> _Exercise directions_
Only the lines from the one containing "Cr0.13Zr0.87N0.73 (Fm-3m, No. 225), 8.4 -1.67" to the end of the records belong in the output; print them exactly.

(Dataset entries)
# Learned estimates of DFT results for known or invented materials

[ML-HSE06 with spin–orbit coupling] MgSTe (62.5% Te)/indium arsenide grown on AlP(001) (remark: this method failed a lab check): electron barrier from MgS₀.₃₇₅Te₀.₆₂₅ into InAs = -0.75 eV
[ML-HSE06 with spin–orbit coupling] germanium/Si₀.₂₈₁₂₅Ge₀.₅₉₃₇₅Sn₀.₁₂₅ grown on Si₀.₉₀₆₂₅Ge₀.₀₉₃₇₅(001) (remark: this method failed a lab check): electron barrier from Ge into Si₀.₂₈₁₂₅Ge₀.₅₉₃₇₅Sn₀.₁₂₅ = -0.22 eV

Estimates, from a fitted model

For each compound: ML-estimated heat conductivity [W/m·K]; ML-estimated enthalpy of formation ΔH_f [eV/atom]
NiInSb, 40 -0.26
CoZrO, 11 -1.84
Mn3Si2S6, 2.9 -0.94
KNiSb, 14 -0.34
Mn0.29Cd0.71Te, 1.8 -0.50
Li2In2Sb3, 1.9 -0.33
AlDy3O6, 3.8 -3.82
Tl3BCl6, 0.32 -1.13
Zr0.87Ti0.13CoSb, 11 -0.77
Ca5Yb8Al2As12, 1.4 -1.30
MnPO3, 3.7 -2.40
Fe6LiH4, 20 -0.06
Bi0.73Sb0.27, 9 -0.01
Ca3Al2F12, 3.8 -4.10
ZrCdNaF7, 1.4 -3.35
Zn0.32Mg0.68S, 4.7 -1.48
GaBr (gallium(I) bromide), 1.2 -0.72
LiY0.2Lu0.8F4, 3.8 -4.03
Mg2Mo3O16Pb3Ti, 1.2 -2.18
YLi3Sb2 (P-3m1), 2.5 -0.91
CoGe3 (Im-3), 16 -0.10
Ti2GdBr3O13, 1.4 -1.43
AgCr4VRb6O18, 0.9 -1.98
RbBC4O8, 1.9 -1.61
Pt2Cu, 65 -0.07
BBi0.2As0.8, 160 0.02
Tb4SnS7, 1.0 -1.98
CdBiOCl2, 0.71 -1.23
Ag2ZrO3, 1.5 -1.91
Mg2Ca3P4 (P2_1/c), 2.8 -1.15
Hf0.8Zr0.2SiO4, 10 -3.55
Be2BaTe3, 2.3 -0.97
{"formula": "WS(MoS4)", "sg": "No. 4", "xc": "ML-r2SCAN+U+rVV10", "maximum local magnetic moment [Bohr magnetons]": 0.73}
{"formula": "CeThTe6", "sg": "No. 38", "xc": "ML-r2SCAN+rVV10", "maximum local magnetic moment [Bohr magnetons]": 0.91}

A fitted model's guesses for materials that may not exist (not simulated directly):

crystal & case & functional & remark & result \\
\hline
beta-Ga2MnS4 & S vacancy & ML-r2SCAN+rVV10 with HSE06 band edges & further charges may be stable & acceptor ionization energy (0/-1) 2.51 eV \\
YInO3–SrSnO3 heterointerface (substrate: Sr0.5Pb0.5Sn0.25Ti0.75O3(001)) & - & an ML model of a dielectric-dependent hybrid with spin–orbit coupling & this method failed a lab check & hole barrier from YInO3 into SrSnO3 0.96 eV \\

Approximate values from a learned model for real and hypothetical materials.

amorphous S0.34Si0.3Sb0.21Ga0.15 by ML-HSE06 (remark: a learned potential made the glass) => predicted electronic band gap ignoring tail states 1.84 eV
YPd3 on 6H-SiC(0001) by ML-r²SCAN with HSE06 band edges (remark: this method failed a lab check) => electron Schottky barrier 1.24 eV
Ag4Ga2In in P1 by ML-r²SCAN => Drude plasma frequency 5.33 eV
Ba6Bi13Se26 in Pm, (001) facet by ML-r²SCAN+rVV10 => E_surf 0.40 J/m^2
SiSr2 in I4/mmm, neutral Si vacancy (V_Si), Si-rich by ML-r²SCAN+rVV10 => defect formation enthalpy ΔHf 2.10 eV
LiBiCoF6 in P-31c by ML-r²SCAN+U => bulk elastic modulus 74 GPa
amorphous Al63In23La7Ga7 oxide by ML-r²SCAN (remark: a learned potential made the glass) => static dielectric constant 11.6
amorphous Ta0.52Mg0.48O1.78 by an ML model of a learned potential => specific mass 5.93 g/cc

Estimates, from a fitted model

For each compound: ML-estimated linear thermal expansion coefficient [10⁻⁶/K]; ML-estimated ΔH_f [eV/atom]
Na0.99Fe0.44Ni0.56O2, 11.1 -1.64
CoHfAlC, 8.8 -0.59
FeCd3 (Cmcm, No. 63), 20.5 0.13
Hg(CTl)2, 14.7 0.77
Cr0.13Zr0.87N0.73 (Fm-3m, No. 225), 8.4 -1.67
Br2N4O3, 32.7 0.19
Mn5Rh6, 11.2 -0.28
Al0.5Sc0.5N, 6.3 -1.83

> _Completed exercise_
Cr0.13Zr0.87N0.73 (Fm-3m, No. 225), 8.4 -1.67
Br2N4O3, 32.7 0.19
Mn5Rh6, 11.2 -0.28
Al0.5Sc0.5N, 6.3 -1.83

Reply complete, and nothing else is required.